▸ Problem: Two lines in the data below mark the range: the one with "Hf -6.615 7.952 2.499" and the one with "Ca -5.378 6.46 5.78". Return both, along with every line between them, exactly.

▸ Material supplied:

Hf -0.935 -1.712 2.526
O -0.498 -7.854 4.499
O -0.496 -5.043 4.503
O -0.502 -1.412 4.526
Ca 1.422 -0.001 4.47
O -0.503 1.41 4.525
O 2.283 -1.828 5.563
Ca 0.26 -3.243 5.807
O -1.592 -6.447 7.093
O -1.592 -0.003 7.083
O -1.582 -9.662 7.224
O -1.607 -3.227 7.216
O 4.063 -0.003 7.216
O -1.596 3.223 7.219
Hf 2.771 -4.917 7.534
Hf 2.773 -1.529 7.548
Hf 2.779 1.521 7.538
Hf -2.86 -11.19 7.551
O 1.47 0.001 7.821
O 1.471 -6.444 7.854
O 1.456 -9.683 7.963
O 1.466 -3.226 7.98
Ca -0.403 -6.442 9.278
Ca 5.265 -3.222 9.288
Ca -0.394 -0.006 9.264
O 3.237 -8.283 9.507
O -2.423 -7.854 9.526
O -2.429 -5.038 9.521
O 3.242 -4.633 9.518
O 3.243 -1.812 9.529
O -2.416 -1.412 9.518
O -2.41 1.402 9.518
O 3.236 1.814 9.529
O -2.399 5.043 9.526
Hf 1.793 -9.672 10.04
Hf 1.808 -3.227 10.044
O 0.363 -11.072 10.585
O 0.375 -8.263 10.56
O 0.375 -4.631 10.563
O 0.381 -1.811 10.564
O 6.05 -1.406 10.586
O 0.38 1.812 10.569
Ca -1.66 -9.655 10.823
Ca 4.008 -6.453 10.802
Ca -1.652 -3.224 10.803
Ca 4.02 -0.003 10.824
Ca -1.655 3.205 10.796
O 2.151 -9.679 12.105
O -3.507 -6.451 12.111
O 2.149 -3.224 12.113
O -3.502 -0.002 12.116
O 2.141 3.261 12.111
O 2.148 -6.448 12.232
O -3.512 -3.224 12.239
O 2.144 0.007 12.243
O -3.495 3.214 12.249
Hf 0.86 -7.969 12.546
Hf 0.853 -4.929 12.543
Hf 0.853 -1.525 12.545
Hf -4.804 -4.744 12.561
Hf 0.835 1.509 12.555
O 5.2 -9.674 12.879
O -0.442 -6.453 12.852
O 5.216 -3.214 12.878
O -0.446 -0.002 12.877
O -0.457 -9.67 12.994
O 5.188 -6.448 12.993
O -0.463 -3.224 12.985
O 5.226 -0.001 12.984
O -0.462 3.231 12.989
Ca -2.3 -6.45 14.245
Ca 3.343 -9.676 14.308
Ca 3.335 -3.229 14.296
Ca -2.322 0.002 14.3
Ca 3.345 3.224 14.314
O 1.305 -8.262 14.541
O -4.321 -5.042 14.549
O 1.295 -4.637 14.54
O 1.303 -1.816 14.541
O 1.314 1.834 14.534
O 1.268 4.674 14.529
Hf -0.126 -9.681 15.034
Hf -0.131 -3.214 15.026
Hf -5.757 -6.448 15.067
Hf 5.521 -6.447 15.063
Hf 5.496 -0.004 15.059
Hf -0.132 3.223 15.07
O 4.124 -11.492 15.609
O -1.558 -8.263 15.58
O 4.09 -7.86 15.591
O 4.083 -5.043 15.587
O -1.562 -4.637 15.578
O -1.552 -1.815 15.593
O 4.078 -1.409 15.584
O 4.084 1.41 15.587
O -1.549 1.812 15.592
Ca 2.07 -6.449 15.832
Ca -3.581 -3.207 15.822
Ca 2.068 0.005 15.833
O 0.213 -3.258 17.13
O 0.229 3.227 17.131
H -3.388 -6.448 17.245
O 0.148 -6.45 17.277
O 0.21 -0.005 17.259
Hf -1.036 -4.847 17.549
Hf 4.567 -8.143 17.577
Hf -1.038 -8.049 17.552
Hf 4.556 -4.749 17.575
Hf 4.557 -1.7 17.576
Hf -1.093 -1.508 17.577
Hf 4.563 1.697 17.578
Hf 4.568 4.745 17.578
O -2.56 -6.449 17.78
O 3.287 -9.686 17.905
O 3.261 -3.224 17.893
O 3.276 3.226 17.905
O 3.246 -6.454 18.018
O 3.259 0.002 18.02
Ca 1.422 -3.22 19.34
O -0.653 -4.674 19.552
Hf 3.599 -6.448 20.086
Hf 3.609 -0.002 20.087
O 2.164 -7.86 20.616
O 2.163 -5.04 20.616
O 2.176 -1.41 20.613
O 2.183 1.411 20.615
Ca 0.158 -6.449 20.868
Hf 2.648 -1.699 22.601
O 1.347 -6.448 23.057

One interstitial H atom (Ca20HHf30O80, atomic moments summing to 0.6 μB), loosely relaxed in r2SCAN:
131
Lattice="7.454 0 10.0402 -3.8436 6.4493 10.049 -1.9218 -12.8987 5.0245" pbc="T T T"
O 0.355 -0.004 2.07
Hf -0.958 -4.751 2.513
Hf -0.959 -1.705 2.515
Ca 1.541 -0.012 4.266
O -0.478 -7.853 4.498
O -0.481 -5.036 4.501
O -0.486 -1.416 4.502
O -0.465 1.393 4.504
Hf -1.91 -6.446 5.029
Hf -1.916 -0.002 5.024
O 2.297 -1.816 5.55
Ca 0.28 -3.224 5.793
O -1.596 -6.459 7.099
O -1.574 0.002 7.094
O -1.613 -9.653 7.209
O -1.578 -3.219 7.22
O 4.062 0.003 7.211
O -1.588 3.227 7.209
Hf -2.843 -11.219 7.54
Hf 2.77 -4.925 7.534
Hf -2.878 -4.74 7.538
Hf -2.876 -1.699 7.537
Hf 2.772 -1.523 7.537
Hf 2.765 1.525 7.531
Hf -2.878 1.701 7.538
Hf -2.878 4.752 7.532
O 1.472 -6.447 7.85
O 1.476 -0.001 7.855
O 1.456 -9.67 7.975
O 1.469 -3.224 7.978
Ca -0.397 -6.453 9.27
Ca 5.26 -3.226 9.274
Ca -0.389 -0.001 9.28
O 3.235 -8.262 9.519
O -2.429 -7.855 9.514
O -2.4 -5.033 9.53
O 3.24 -4.634 9.522
O 3.242 -1.813 9.524
O -2.408 -1.406 9.527
O -2.41 1.413 9.524
O 3.241 1.817 9.52
O -2.411 5.041 9.522
Hf 1.805 -9.673 10.043
Hf 1.808 -3.225 10.046
Hf -3.841 0.002 10.049
Hf 1.804 3.223 10.041
Hf -3.839 -6.433 10.057
O 0.377 -11.086 10.568
O 0.367 -8.266 10.562
O 0.377 -4.635 10.567
O 0.377 -1.815 10.569
O 6.025 -1.411 10.566
O 0.371 1.813 10.568
Ca -1.649 -9.672 10.803
Ca 4.003 -6.45 10.811
Ca -1.643 -3.221 10.816
Ca 4.006 0.004 10.818
Ca -1.645 3.227 10.815
O 2.146 -9.673 12.11
O -3.497 -6.443 12.123
O 2.15 -3.225 12.114
O -3.497 0.002 12.116
O 2.136 3.209 12.116
O 2.135 -6.451 12.233
O -3.509 -3.221 12.244
O 2.139 0 12.239
O -3.508 3.222 12.239
Hf 0.839 -7.972 12.552
Hf 0.844 -4.925 12.554
Hf -4.802 -4.743 12.566
Hf -4.802 -1.695 12.562
Hf 0.847 -1.525 12.557
Hf 0.841 1.521 12.557
O 5.202 -9.67 12.874
O -0.452 -6.447 12.875
O 5.202 -3.226 12.873
O -0.451 -0.004 12.876
O -0.463 -9.677 12.998
O 5.194 -6.445 12.997
O -0.459 -3.223 12.999
O 5.203 -0.006 12.998
O -0.46 3.225 13.003
Ca 3.336 -9.674 14.286
Ca -2.312 -6.447 14.307
Ca 3.338 -3.225 14.301
Ca -2.309 0.002 14.303
Ca 3.313 3.217 14.342
O 1.309 -8.264 14.532
O 1.312 -4.631 14.541
O 1.316 -1.815 14.545
O 1.315 4.634 14.549
O -4.338 -5.037 14.556
O 1.31 1.811 14.551
Hf -0.119 -3.224 15.068
Hf -0.121 3.224 15.069
O 4.107 -11.485 15.598
O -1.546 -8.264 15.595
O 4.127 -7.865 15.566
O 4.111 -5.036 15.589
O -1.553 -4.631 15.593
O -1.548 -1.812 15.593
O 4.107 -1.411 15.589
O 4.102 1.403 15.593
O -1.547 1.815 15.596
Ca 2.077 -6.444 15.831
Ca -3.575 -3.215 15.841
Ca 2.082 -0.006 15.837
H 2.248 -8.516 17.067
O 0.222 -3.224 17.136
O 0.23 3.224 17.137
O 0.208 -6.44 17.257
O 0.217 -0.001 17.262
Hf 4.52 -8.142 17.57
Hf -1.072 -7.973 17.582
Hf -1.085 -4.922 17.58
Hf -1.078 -1.523 17.58
O -2.37 -6.453 17.906
O 3.281 -3.216 17.899
O 3.28 3.228 17.889
O 3.289 -9.74 17.993
O 3.274 -6.406 18.033
O 3.273 0 18.02
Ca 1.414 -3.221 19.321
O -0.608 -4.633 19.567
Hf 3.609 6.445 20.085
O 2.18 -7.849 20.614
O 2.179 -5.029 20.62
O 2.18 -1.407 20.614
O 2.181 1.411 20.613
Ca 0.161 -6.443 20.858
O 1.348 -6.447 23.047

One interstitial Cu atom (Ca10CuHf15O40, charge +3), loosely relaxed in r2SCAN:
66
Lattice="-7.5706 -3.2247 5.0289 9.3758 0 5.0158 -5.6488 9.674 0.0044" pbc="T T T"
O -1.576 1.408 0.539
Ca -3.579 6.529 0.76
O 0.306 3.173 1.879
O 0.254 0.007 2.064
O -5.309 3.21 2.055
O -5.35 6.484 2.195
Hf -1.083 1.628 2.545
Hf -6.6 4.933 2.511
Hf -0.985 8.109 2.5
Hf -0.975 4.769 2.575
Hf -6.667 7.968 2.563
O 3.339 -0.057 2.729
O -2.236 3.245 2.852
O 3.359 3.255 2.94
O -7.917 6.417 2.875
O -2.276 6.354 2.943
O -2.306 0.017 3.011
Ca 1.521 0.007 4.186
Ca -4.06 3.267 4.286
Ca -9.684 6.372 4.314
Ca 1.509 6.442 4.284
O -0.48 -1.394 4.515
O -0.472 1.444 4.481
O 5.01 1.744 4.483
O -6.032 1.826 4.526
O -6.107 4.639 4.516
O -0.503 5.008 4.512
O -0.547 7.843 4.48
O 5.108 4.617 4.563
O -6.478 -1.482 4.666
Cu -7.596 -0.001 5.047
Hf 9.228 -0.027 5.049
Hf 3.616 3.209 4.988
Hf -7.468 3.251 5.037
Hf -1.943 6.449 5.045
Hf -1.854 0.016 5.092
O -8.71 1.483 5.432
O -3.349 -1.386 5.524
O -9.04 4.471 5.548
O -3.246 1.483 5.602
O 2.239 1.778 5.602
O 2.242 4.618 5.569
O -3.343 5.058 5.611
O -3.384 7.891 5.576
O 2.215 8.264 5.573
Ca 5.82 -0.039 5.798
Ca -5.088 0.105 5.834
Ca -5.4 6.457 5.806
Ca 0.244 3.217 5.898
O -1.598 -0.023 7.14
O -7.244 3.182 7.114
O -1.613 6.544 7.148
O 4 -0.021 7.236
O -7.296 6.416 7.178
O -1.575 3.285 7.355
Hf -2.947 -1.755 7.519
Hf 2.736 -1.542 7.508
Hf 2.845 1.597 7.54
Hf -2.864 1.764 7.598
Hf -2.904 4.788 7.591
O -4.168 3.261 7.94
O 1.508 3.216 8.02
O -4.215 6.493 8.004
O 1.454 0.051 8.205
Ca -0.726 -0.096 9.278
O -2.418 5.206 9.572

One interstitial Cu atom (Ca10CuHf15O40, charge -1), loosely relaxed in r2SCAN:
66
Lattice="-7.5706 -3.2247 5.0289 9.3758 0 5.0158 -5.6488 9.674 0.0044" pbc="T T T"
Hf -5.618 9.642 0.044
O -1.331 1.418 0.415
Ca -3.452 6.409 0.808
Cu -3.671 2.414 2.011
O 0.31 -0.017 2.078
O 0.257 3.178 2.142
O -5.322 3.433 2.065
O -5.322 6.426 2.209
Hf -1.202 1.704 2.462
Hf -0.87 4.774 2.524
Hf -6.666 4.935 2.501
Hf -6.596 7.971 2.52
Hf -0.958 8.132 2.474
O 3.382 -0.015 2.79
O -7.934 6.47 2.817
O 3.369 3.227 2.931
O -2.245 6.477 2.948
O -2.255 -0.142 2.98
O -2.247 3.453 3.066
Ca 1.509 0.015 4.225
Ca -9.775 6.455 4.232
Ca 1.554 6.471 4.236
O 5.184 1.828 4.376
O -6.121 -1.865 4.496
O -0.455 -1.425 4.517
O -0.553 1.416 4.457
O -6.114 1.805 4.499
Ca -4.173 3.259 4.513
O -6.196 4.641 4.51
O 5.172 4.637 4.468
O -0.419 5.092 4.515
O -0.489 7.87 4.461
Hf -1.914 -0.03 5.001
Hf -7.612 3.188 4.955
Hf 3.745 3.228 4.974
Hf -1.902 6.468 5.017
O -3.375 -1.417 5.518
O 2.391 1.782 5.55
O -9.021 4.602 5.516
O 2.283 4.626 5.502
O -3.372 7.844 5.536
O 2.314 8.235 5.539
O -3.365 1.366 5.554
O -9.011 1.791 5.561
O -3.352 5.076 5.564
Ca -5.407 -0.045 5.791
Ca 5.92 -0.009 5.794
Ca 0.299 3.185 5.759
Ca -5.374 6.43 5.776
O -1.567 -0.013 7.066
O -7.206 3.249 7.057
O -1.582 6.41 7.085
O 4.085 -0.229 7.192
O -1.577 3.206 7.168
O -7.246 6.443 7.16
Hf -2.892 -1.726 7.49
Hf 2.69 -1.566 7.54
Hf 3.015 1.466 7.498
Hf -2.861 1.685 7.505
Hf -2.859 4.747 7.54
O -4.17 3.205 7.787
O 1.548 0.053 7.85
O 1.492 3.196 7.935
O -4.194 6.379 7.989
Ca -0.357 -0.013 9.215
O -2.385 4.992 9.52

One interstitial Cu atom (Ca10CuHf15O40, charge -3), loosely relaxed in r2SCAN:
66
Lattice="-7.5706 -3.2247 5.0289 9.3758 0 5.0158 -5.6488 9.674 0.0044" pbc="T T T"
O -1.361 1.298 0.38
Ca -3.455 6.34 0.788
Cu -3.386 2.995 1.908
O 0.157 3.227 2.02
O 0.312 -0.043 2.05
O -5.347 6.431 2.205
O -5.344 3.446 2.3
Hf -1.173 1.711 2.433
Hf -1.148 4.705 2.48
Hf -6.711 4.926 2.508
Hf -6.615 7.952 2.499
Hf -0.972 8.136 2.474
O 3.352 -0.014 2.765
O -7.977 6.493 2.814
O -2.264 -0.086 2.934
O 3.412 3.184 2.943
O -2.302 6.48 2.968
O -2.09 3.228 3.556
Ca 1.526 0.022 4.234
Ca -9.793 6.43 4.23
Ca 1.522 6.382 4.201
O 5.256 1.736 4.286
O -0.437 1.325 4.45
O 5.187 4.703 4.364
O -6.137 -1.9 4.52
O -0.479 -1.442 4.49
O -6.106 1.821 4.548
Ca -4.19 3.255 4.532
O -6.228 4.71 4.549
O -0.451 5.113 4.505
O -0.501 7.903 4.475
Hf -1.909 -0.007 4.976
Hf -7.592 3.213 5.003
Hf -1.879 6.475 5.029
Hf 3.738 9.577 5.026
Hf 4.046 3.16 5.166
O -9.006 1.884 5.435
O -3.37 -1.429 5.453
O -3.41 1.315 5.51
O -9.047 4.626 5.533
O 2.372 4.589 5.526
O -3.386 5.121 5.548
O 2.313 8.168 5.513
O 2.465 1.783 5.579
O -3.356 7.888 5.56
Ca 0.319 3.175 5.686
Ca -5.429 -0.052 5.773
Ca 5.885 0.094 5.819
Ca -5.378 6.46 5.78
O -1.575 -0.018 7.019
O -7.288 3.216 7.088
O -1.616 3.179 7.071
O -7.274 6.426 7.114
O -1.581 6.4 7.088
O 4.132 -0.22 7.309
Hf -2.933 -1.71 7.448
Hf 3.019 1.503 7.525
Hf -2.919 1.643 7.479
Hf -2.86 4.718 7.492
Hf 2.697 -1.545 7.561
O -4.212 3.2 7.714
O 1.552 0.052 7.881
O 1.46 3.222 7.949
O -4.191 6.37 7.967
Ca -0.352 0.002 9.309
O -2.384 4.942 9.47

One interstitial Cu atom (Ca10CuHf15O40, charge -2, atomic moments summing to 0.6 μB), loosely relaxed in r2SCAN:
66
Lattice="-7.5706 -3.2247 5.0289 9.3758 0 5.0158 -5.6488 9.674 0.0044" pbc="T T T"
Hf -5.618 9.598 0.014
O -1.374 1.28 0.375
Ca -3.434 6.347 0.791
Cu -3.301 3.22 1.887
O 0.158 3.212 2.013
O 0.314 -0.052 2.056
O -5.342 3.181 2.172
O -5.325 6.422 2.185
Hf -1.133 1.71 2.459
Hf -1.156 4.705 2.482
Hf -6.624 4.899 2.511
Hf -6.61 7.938 2.49
Hf -0.959 8.155 2.5
O 3.364 -0.007 2.767
O -7.919 6.411 2.813
O -2.281 -0.099 2.936
O 3.381 3.199 2.948
O -2.278 6.526 2.976
O -2.004 3.193 3.633
Ca 1.522 -0.007 4.217
Ca -9.763 6.413 4.239
Ca 1.532 6.41 4.192
O 5.131 1.732 4.398
O 5.117 4.687 4.386
O -6.11 -1.878 4.501
O -0.493 -1.48 4.485
O -0.437 1.273 4.469
O -6.156 1.8 4.528
Ca -4.157 3.22 4.509
O -6.128 4.661 4.507
O -0.434 5.142 4.485
O -0.482 7.92 4.496
Hf -1.906 -0.043 4.983
Hf -7.57 3.236 5.047
Hf -1.873 6.485 5.019
Hf 3.86 3.197 5.058
O -8.976 1.89 5.424
O -3.366 -1.455 5.492
O -3.409 1.297 5.518
O 2.346 1.798 5.547
O 2.364 4.605 5.525
O -9 4.655 5.545
O -3.347 5.112 5.548
O 2.324 8.176 5.511
Ca 0.23 3.201 5.619
O -3.343 7.888 5.561
Ca -5.432 -0.044 5.777
Ca 5.942 0.067 5.802
Ca -5.349 6.452 5.796
O -1.596 -0.028 7.052
O -7.267 3.233 7.094
O -1.597 3.186 7.092
O -1.557 6.447 7.092
O 4.042 -0.017 7.244
O -7.239 6.45 7.174
Hf -2.911 -1.715 7.476
Hf 2.761 -1.543 7.543
Hf 2.727 1.502 7.547
Hf -2.896 1.665 7.467
Hf -2.852 4.727 7.501
O -4.198 3.217 7.706
O 1.458 -0.035 7.875
O 1.463 3.224 7.96
O -4.152 6.399 7.96
Ca -0.382 -0.029 9.352
O -2.368 4.956 9.472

▸ Solution to this exercise:
Hf -6.615 7.952 2.499
Hf -0.972 8.136 2.474
O 3.352 -0.014 2.765
O -7.977 6.493 2.814
O -2.264 -0.086 2.934
O 3.412 3.184 2.943
O -2.302 6.48 2.968
O -2.09 3.228 3.556
Ca 1.526 0.022 4.234
Ca -9.793 6.43 4.23
Ca 1.522 6.382 4.201
O 5.256 1.736 4.286
O -0.437 1.325 4.45
O 5.187 4.703 4.364
O -6.137 -1.9 4.52
O -0.479 -1.442 4.49
O -6.106 1.821 4.548
Ca -4.19 3.255 4.532
O -6.228 4.71 4.549
O -0.451 5.113 4.505
O -0.501 7.903 4.475
Hf -1.909 -0.007 4.976
Hf -7.592 3.213 5.003
Hf -1.879 6.475 5.029
Hf 3.738 9.577 5.026
Hf 4.046 3.16 5.166
O -9.006 1.884 5.435
O -3.37 -1.429 5.453
O -3.41 1.315 5.51
O -9.047 4.626 5.533
O 2.372 4.589 5.526
O -3.386 5.121 5.548
O 2.313 8.168 5.513
O 2.465 1.783 5.579
O -3.356 7.888 5.56
Ca 0.319 3.175 5.686
Ca -5.429 -0.052 5.773
Ca 5.885 0.094 5.819
Ca -5.378 6.46 5.78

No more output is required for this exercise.